§ **Try it**: Starting at the line with "Hf 4.642 0.889 30.417" and going on through the line with "Hf 1.549 2.685 38.126", reproduce each line in the records below exactly and nothing more.

(Saved data entries)
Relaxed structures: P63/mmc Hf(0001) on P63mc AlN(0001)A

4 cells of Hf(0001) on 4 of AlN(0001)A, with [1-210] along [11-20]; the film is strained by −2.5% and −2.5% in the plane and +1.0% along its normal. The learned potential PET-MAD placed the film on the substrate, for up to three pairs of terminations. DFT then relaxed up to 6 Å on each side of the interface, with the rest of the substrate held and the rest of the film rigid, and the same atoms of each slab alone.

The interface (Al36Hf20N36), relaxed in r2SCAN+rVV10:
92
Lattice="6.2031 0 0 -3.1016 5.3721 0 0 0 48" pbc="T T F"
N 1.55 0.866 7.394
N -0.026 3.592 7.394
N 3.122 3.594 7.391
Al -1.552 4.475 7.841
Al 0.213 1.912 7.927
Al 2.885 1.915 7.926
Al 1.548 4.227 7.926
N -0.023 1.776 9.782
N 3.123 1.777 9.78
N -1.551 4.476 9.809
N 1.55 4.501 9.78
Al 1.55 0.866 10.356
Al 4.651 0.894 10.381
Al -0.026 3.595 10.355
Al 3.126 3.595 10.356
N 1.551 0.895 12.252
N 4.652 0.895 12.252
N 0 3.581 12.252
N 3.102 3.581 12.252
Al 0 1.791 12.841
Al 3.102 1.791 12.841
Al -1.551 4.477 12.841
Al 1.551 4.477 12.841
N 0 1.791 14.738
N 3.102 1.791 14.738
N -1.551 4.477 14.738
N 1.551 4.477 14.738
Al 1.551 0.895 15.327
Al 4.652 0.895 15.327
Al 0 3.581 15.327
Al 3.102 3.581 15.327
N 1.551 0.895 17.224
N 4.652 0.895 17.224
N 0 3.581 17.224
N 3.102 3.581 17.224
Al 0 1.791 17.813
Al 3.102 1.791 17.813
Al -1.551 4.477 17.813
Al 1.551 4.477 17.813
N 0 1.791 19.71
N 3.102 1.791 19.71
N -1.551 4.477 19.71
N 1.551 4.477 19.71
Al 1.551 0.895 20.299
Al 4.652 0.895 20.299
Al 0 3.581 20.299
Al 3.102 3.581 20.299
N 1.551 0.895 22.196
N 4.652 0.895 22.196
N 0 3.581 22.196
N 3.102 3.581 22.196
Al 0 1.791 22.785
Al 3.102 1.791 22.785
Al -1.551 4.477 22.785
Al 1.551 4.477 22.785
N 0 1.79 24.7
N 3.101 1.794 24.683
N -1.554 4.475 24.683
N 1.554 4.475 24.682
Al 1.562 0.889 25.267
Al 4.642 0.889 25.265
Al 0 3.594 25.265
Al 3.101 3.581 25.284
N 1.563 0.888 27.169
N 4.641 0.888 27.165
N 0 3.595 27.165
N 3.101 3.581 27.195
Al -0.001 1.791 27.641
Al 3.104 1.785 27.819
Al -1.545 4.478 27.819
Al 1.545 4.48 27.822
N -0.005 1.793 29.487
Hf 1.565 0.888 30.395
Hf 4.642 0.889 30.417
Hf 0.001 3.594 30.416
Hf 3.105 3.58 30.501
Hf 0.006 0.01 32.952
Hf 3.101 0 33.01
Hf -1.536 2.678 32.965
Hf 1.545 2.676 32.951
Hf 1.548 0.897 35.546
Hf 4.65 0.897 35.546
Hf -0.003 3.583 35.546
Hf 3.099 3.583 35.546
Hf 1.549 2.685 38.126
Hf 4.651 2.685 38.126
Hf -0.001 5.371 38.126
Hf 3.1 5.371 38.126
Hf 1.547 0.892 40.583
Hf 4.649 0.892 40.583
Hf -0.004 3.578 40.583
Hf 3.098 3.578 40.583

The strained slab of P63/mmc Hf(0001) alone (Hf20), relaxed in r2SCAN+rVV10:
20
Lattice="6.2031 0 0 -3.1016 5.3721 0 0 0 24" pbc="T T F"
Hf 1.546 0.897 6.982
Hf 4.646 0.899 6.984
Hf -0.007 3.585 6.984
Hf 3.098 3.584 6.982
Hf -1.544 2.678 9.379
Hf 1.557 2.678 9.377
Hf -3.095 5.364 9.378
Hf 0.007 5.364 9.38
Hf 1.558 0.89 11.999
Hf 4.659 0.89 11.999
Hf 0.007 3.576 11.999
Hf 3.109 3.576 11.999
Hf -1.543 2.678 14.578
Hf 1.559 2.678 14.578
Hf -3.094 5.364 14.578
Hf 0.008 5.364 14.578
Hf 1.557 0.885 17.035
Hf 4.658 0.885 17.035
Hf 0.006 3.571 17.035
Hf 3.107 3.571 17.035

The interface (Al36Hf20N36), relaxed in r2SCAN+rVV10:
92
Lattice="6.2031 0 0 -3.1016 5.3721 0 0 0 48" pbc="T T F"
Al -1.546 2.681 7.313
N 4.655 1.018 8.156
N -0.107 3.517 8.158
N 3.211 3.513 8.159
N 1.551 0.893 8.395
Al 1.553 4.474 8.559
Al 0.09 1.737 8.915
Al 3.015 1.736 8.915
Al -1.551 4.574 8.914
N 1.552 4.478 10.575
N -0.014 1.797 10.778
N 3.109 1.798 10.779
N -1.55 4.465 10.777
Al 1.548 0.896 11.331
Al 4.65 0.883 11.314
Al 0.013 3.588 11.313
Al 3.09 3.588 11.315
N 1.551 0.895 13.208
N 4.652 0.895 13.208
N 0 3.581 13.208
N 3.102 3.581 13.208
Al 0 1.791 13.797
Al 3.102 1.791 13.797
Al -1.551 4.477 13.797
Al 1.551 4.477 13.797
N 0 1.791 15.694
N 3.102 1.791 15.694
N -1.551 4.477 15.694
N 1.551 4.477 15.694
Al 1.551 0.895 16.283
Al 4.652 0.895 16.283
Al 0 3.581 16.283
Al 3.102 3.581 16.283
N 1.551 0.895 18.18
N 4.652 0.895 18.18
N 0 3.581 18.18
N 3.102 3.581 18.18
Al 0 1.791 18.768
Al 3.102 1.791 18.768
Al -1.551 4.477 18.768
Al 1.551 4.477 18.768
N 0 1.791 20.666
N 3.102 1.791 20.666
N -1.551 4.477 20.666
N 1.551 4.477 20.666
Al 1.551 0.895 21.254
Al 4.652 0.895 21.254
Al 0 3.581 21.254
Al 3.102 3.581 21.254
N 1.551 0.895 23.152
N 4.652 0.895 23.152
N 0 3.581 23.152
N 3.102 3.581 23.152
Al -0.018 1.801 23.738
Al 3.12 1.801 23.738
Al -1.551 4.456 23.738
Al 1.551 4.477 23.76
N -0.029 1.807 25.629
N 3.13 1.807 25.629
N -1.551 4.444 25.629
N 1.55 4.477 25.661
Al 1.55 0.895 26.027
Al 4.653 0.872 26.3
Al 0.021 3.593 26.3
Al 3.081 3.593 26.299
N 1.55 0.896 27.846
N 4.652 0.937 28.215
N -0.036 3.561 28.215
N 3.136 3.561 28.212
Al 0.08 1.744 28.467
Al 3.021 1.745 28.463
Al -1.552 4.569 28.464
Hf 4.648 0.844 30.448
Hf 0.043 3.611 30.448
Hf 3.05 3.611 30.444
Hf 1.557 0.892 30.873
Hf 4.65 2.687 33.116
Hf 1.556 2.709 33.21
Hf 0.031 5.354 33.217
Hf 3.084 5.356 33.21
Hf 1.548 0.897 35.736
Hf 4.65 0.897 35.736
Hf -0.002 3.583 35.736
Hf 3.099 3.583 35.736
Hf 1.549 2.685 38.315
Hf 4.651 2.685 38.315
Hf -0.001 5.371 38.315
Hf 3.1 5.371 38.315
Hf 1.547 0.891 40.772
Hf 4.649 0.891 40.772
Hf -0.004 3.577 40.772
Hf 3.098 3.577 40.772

§ **Answer to this task**:
Hf 4.642 0.889 30.417
Hf 0.001 3.594 30.416
Hf 3.105 3.58 30.501
Hf 0.006 0.01 32.952
Hf 3.101 0 33.01
Hf -1.536 2.678 32.965
Hf 1.545 2.676 32.951
Hf 1.548 0.897 35.546
Hf 4.65 0.897 35.546
Hf -0.003 3.583 35.546
Hf 3.099 3.583 35.546
Hf 1.549 2.685 38.126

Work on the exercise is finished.